### REQUIREMENT
Every line of the records that holds the word "magnetic" should be copied out.

### MATERIAL FOR THIS TASK
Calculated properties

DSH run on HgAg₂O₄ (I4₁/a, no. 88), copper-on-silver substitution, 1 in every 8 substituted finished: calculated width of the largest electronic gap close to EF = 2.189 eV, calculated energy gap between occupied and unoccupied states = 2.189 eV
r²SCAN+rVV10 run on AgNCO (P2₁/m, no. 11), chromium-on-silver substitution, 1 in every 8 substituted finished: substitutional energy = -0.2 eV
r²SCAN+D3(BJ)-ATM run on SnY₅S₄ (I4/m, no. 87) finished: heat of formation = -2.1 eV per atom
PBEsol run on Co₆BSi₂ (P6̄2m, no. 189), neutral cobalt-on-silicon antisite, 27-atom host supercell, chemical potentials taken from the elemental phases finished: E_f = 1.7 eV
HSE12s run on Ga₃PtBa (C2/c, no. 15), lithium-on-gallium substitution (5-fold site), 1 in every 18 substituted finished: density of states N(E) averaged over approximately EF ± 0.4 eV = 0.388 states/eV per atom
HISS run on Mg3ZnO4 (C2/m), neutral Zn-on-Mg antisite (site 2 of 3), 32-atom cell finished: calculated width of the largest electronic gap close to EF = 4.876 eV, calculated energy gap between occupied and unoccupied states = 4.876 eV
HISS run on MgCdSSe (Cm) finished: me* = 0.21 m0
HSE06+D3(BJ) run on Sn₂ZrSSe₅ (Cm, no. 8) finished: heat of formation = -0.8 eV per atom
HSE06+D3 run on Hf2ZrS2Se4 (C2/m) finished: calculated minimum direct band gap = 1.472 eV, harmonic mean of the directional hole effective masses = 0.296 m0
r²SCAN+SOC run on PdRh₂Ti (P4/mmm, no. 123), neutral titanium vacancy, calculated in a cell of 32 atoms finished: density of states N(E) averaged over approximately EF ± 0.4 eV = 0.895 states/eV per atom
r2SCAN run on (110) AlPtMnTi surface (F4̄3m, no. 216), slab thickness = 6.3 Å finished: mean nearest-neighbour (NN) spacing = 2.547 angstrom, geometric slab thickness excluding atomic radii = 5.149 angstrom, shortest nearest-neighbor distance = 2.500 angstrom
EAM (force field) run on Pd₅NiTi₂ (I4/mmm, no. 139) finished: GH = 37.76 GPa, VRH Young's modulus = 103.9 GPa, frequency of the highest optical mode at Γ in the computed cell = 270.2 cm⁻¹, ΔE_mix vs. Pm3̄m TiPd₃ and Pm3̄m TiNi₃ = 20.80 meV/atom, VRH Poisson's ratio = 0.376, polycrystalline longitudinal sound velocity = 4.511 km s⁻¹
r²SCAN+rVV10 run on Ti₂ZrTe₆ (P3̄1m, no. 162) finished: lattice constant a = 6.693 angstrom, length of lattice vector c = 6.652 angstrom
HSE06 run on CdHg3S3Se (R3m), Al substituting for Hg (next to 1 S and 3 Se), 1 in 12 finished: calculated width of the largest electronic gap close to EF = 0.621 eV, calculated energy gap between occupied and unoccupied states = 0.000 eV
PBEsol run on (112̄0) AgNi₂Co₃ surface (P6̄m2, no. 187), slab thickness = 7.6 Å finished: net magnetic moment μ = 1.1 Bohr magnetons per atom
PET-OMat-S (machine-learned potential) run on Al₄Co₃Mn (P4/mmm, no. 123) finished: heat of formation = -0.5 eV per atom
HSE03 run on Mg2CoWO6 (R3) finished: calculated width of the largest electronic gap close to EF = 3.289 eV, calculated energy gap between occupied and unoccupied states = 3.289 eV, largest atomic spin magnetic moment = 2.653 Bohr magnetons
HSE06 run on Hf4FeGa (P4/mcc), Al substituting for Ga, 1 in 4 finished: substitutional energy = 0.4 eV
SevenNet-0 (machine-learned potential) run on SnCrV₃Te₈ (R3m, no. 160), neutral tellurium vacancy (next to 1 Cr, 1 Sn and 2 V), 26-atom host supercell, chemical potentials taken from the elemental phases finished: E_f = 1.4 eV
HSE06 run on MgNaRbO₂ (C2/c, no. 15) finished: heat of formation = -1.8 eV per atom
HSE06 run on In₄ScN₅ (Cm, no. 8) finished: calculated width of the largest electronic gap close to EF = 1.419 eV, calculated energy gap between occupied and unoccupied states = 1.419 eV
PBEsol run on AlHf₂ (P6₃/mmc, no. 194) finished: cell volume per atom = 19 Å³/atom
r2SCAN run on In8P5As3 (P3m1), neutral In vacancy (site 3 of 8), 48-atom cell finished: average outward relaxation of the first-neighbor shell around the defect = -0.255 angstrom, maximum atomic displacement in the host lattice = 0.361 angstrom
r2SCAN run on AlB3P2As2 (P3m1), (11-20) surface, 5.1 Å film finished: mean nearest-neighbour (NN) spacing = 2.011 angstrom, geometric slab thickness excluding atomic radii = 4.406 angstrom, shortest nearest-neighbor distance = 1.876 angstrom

### TASK ANSWER
PBEsol run on (112̄0) AgNi₂Co₃ surface (P6̄m2, no. 187), slab thickness = 7.6 Å finished: net magnetic moment μ = 1.1 Bohr magnetons per atom
HSE03 run on Mg2CoWO6 (R3) finished: calculated width of the largest electronic gap close to EF = 3.289 eV, calculated energy gap between occupied and unoccupied states = 3.289 eV, largest atomic spin magnetic moment = 2.653 Bohr magnetons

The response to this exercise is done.